» **Task**
The answer must consist of every line in the records below that contains the string "structures".

» **Material provided**
Relaxed structures from a DFT study of interstitial H near the interface of Al2O3 on Al0.25Ga0.75N(0001)

They can include metastable forms and reference structures, such as a clean host or a free molecule. Learned potentials proposed many of the starting structures, and made any amorphous part.

A periodic cell (Al71Ga56H5N75O79, net moment 1 μB), relaxed in r2SCAN:
286
Lattice="11.4785 0 0 -0.4415 11.47 0 -0.3357 -0.4538 23.5157" pbc="T T T"
N 3.497 0.907 -0.001
N 5.578 3.195 0.033
N 8.721 2.41 0.146
N 2.53 4.016 0.121
N 10.946 4.812 0.108
N 7.843 5.509 0.067
N 0.802 10.107 0.058
N 0.355 1.711 0.17
N 4.709 6.304 0.207
N 6.924 8.602 0.187
N 3.955 9.335 0.245
N 6.535 0.174 0.309
N 1.731 7.098 0.288
N 10.046 7.858 0.334
N 9.104 10.93 0.317
Al 5.18 1.474 0.717
Ga 2.182 2.193 0.713
Ga 10.471 3.025 0.742
Ga 7.349 3.733 0.684
Ga 2.582 10.643 0.729
Ga 4.322 4.478 0.768
Ga 1.215 5.267 0.804
Ga 9.57 6.013 0.811
Ga 6.538 6.775 0.785
Al 3.484 7.586 0.849
Ga 10.945 11.371 0.766
Al 8.281 0.732 0.875
Ga 0.355 8.373 0.866
Ga 8.669 9.103 0.903
Al 5.668 9.847 0.858
N 11.367 -0.049 2.698
N 5.185 1.414 2.659
N 2.153 2.183 2.69
N 10.506 2.993 2.695
N 7.398 3.74 2.683
N 4.314 4.505 2.728
N 6.518 6.811 2.741
N 3.388 7.573 2.74
N 5.662 9.903 2.746
N 2.587 10.702 2.675
N 8.239 0.695 2.755
N 1.23 5.317 2.755
N 9.608 6.029 2.764
N 0.399 8.351 2.825
N 8.727 9.102 2.823
Al 6.504 0.196 3.336
Al 3.462 0.961 3.323
Ga 0.359 1.73 3.343
Ga 5.641 3.21 3.317
Ga 2.545 3.989 3.339
Ga 3.865 9.38 3.338
Ga 0.824 10.205 3.296
Ga 8.732 2.487 3.35
Ga 10.942 4.761 3.383
Ga 7.826 5.513 3.357
Ga 4.746 6.298 3.36
Al 1.675 7.053 3.389
Ga 10.068 7.817 3.398
Ga 6.952 8.591 3.41
Ga 9.167 10.906 3.381
N 6.528 0.18 5.24
N 3.483 0.967 5.24
N 0.939 10.613 5.171
N 0.302 1.813 5.302
N 8.777 2.476 5.315
N 5.654 3.236 5.277
N 2.561 3.956 5.291
N 10.91 4.716 5.348
N 7.774 5.527 5.312
N 4.785 6.328 5.319
N 1.68 6.932 5.283
N 9.957 7.761 5.344
N 3.825 9.395 5.296
N 9.187 10.838 5.342
N 6.986 8.567 5.364
H 0.711 9.638 5.539
Ga 8.287 0.676 5.924
Ga 5.217 1.464 5.907
Ga 2.112 2.188 5.935
Ga 7.407 3.727 5.925
Ga 4.321 4.514 5.893
Ga 9.547 5.976 5.939
Al 6.52 6.809 5.915
Ga 3.405 7.583 5.928
Al 8.739 9.079 5.944
Ga 5.632 9.867 5.914
Al 2.641 10.733 5.916
Ga 11.354 0.039 5.956
Al 10.485 2.986 5.956
Ga 1.23 5.18 5.965
Ga 0.261 8.021 6.061
N 4.267 4.485 7.838
N 6.53 6.798 7.806
N 8.751 9.081 7.841
N 2.563 10.596 7.811
N -0.059 -0.064 7.91
N 8.287 0.691 7.887
N 5.164 1.437 7.861
N 2.059 2.209 7.922
N 10.493 2.892 7.87
N 7.435 3.683 7.881
N 1.249 5.19 7.945
N 9.6 5.983 7.884
N 3.421 7.61 7.883
N 5.577 9.866 7.865
N 0.323 8.225 7.992
Ga 4.755 6.289 8.422
Ga 6.954 8.61 8.449
Ga 6.502 0.181 8.507
Ga 3.395 0.91 8.516
Al 0.332 1.676 8.549
Al 8.746 2.433 8.474
Ga 5.625 3.226 8.451
Al 2.576 3.945 8.491
Ga 10.901 4.702 8.529
Ga 7.824 5.504 8.488
Al 3.848 9.366 8.474
Ga 0.799 10.057 8.512
Ga 9.194 10.868 8.505
Ga 1.693 7.003 8.56
Ga 10.017 7.757 8.563
N 4.766 6.267 10.343
N 8.775 2.449 10.36
N 5.601 3.259 10.388
N 2.655 3.96 10.403
N 7.805 5.52 10.436
N 6.93 8.687 10.384
N 3.85 9.402 10.373
N 6.459 0.193 10.469
N 3.367 0.874 10.486
N 0.302 1.667 10.499
N 10.873 4.68 10.501
N 1.701 7.002 10.525
N 10.04 7.738 10.498
N 0.847 10.026 10.491
N 9.213 10.868 10.452
Ga 7.403 3.697 10.929
Ga 1.235 5.174 10.915
Ga 5.122 1.501 11.037
Al 4.383 4.551 10.997
Ga 6.5 6.853 10.973
Ga 3.499 7.587 10.993
Ga 8.735 9.099 11.024
Al 5.589 9.898 10.997
Ga 8.277 0.667 11.075
Ga 2.084 2.21 11.075
Al 10.456 2.911 11.059
Al 2.546 10.584 11.115
Ga -0.06 -0.202 11.184
Ga 9.531 5.987 11.203
Ga 0.334 8.239 11.151
H 8.303 0.658 12.609
O 1.169 4.971 12.742
O 6.601 7.335 12.739
O 5.336 9.899 12.738
O 7.339 3.354 12.762
O 4.747 4.76 12.757
O 3.882 7.473 12.793
O 9.06 8.959 12.845
O 4.734 2.018 12.856
O 10.408 2.962 12.885
O 2.589 10.777 12.912
O 1.869 2.405 12.996
O 8.998 6.093 13.03
O -0.243 10.716 12.991
O 0.232 7.866 13.058
Al 5.693 3.382 13.634
Al 8.158 7.636 13.574
Al 0.517 3.545 13.681
Al 5.325 8.286 13.709
Al 8.763 2.846 13.763
Al 3.993 6.025 13.814
Al 0.838 6.364 13.794
Al 4.167 10.729 13.839
Al 3.32 2.163 13.994
Al 10.575 9.184 13.959
Al 1.14 11.153 14.188
O 8.688 1.274 14.63
O -0.363 5.347 14.61
O 2.408 6.169 14.662
O 5.546 0.397 14.823
O 4.143 3.54 14.846
Al 9.336 5.697 14.816
O 6.965 8.556 14.768
O 5.105 6.764 14.933
O 4.244 9.301 14.874
O 3.099 0.686 15.003
O 9.603 7.597 14.998
O 0.439 0.802 15.06
O 6.685 2.91 15.096
O 9.03 3.944 15.071
O 0.752 9.649 15.126
O 9.479 10.19 15.13
Al 10.168 0.443 15.266
Al 7.045 1.083 15.444
O 0.871 3.351 15.412
O 7.527 5.848 15.537
Al 8.004 9.543 15.855
Al 6.512 7.229 16.024
Al 7.497 4.134 16.193
Al -0.108 4.742 16.34
Al 4.511 0.757 16.362
Al 2.358 6.356 16.43
O 7.267 11.011 16.42
Al 0.557 1.927 16.559
Al 4.35 3.868 16.589
Al 4.032 9.033 16.565
O 2.517 8.105 16.743
O 10.312 1.283 16.787
O 9.751 5.693 16.828
Al 0.994 9.12 16.779
O 0.742 6.146 16.888
Al 9.653 7.476 16.917
O 6.149 1.342 17.046
O 7.99 8.169 16.992
O 3.815 2.273 17.136
O 5.93 4.426 17.233
O 5.313 7.951 17.23
O 3.269 5.12 17.295
O 10.811 8.784 17.305
O 3.952 10.665 17.303
O -0.207 3.413 17.557
O 8.487 3.706 17.679
Al 7.162 0.295 17.942
O 1.511 1.326 17.996
Al 9.612 2.39 17.957
O 1.573 9.815 18.366
Al 9.078 5.253 18.564
O 8.486 1.115 18.657
Al 3.273 2.245 18.82
O 9.728 7.126 18.871
Al 5.068 7.585 18.951
Al 10.275 9.211 18.98
Al 1.519 -0.078 19.103
Al 5.89 4.554 19.055
O 5.9 10.708 19.092
O 2.104 3.599 19.211
Al 2.924 5.228 19.245
O 8.679 10.025 19.207
Al 4.084 10.576 19.219
O -0.634 10.926 19.184
Al 0.278 3.368 19.34
O 4.647 5.923 19.306
O 3.744 8.735 19.268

» **Problem solution**
Relaxed structures from a DFT study of interstitial H near the interface of Al2O3 on Al0.25Ga0.75N(0001)
They can include metastable forms and reference structures, such as a clean host or a free molecule. Learned potentials proposed many of the starting structures, and made any amorphous part.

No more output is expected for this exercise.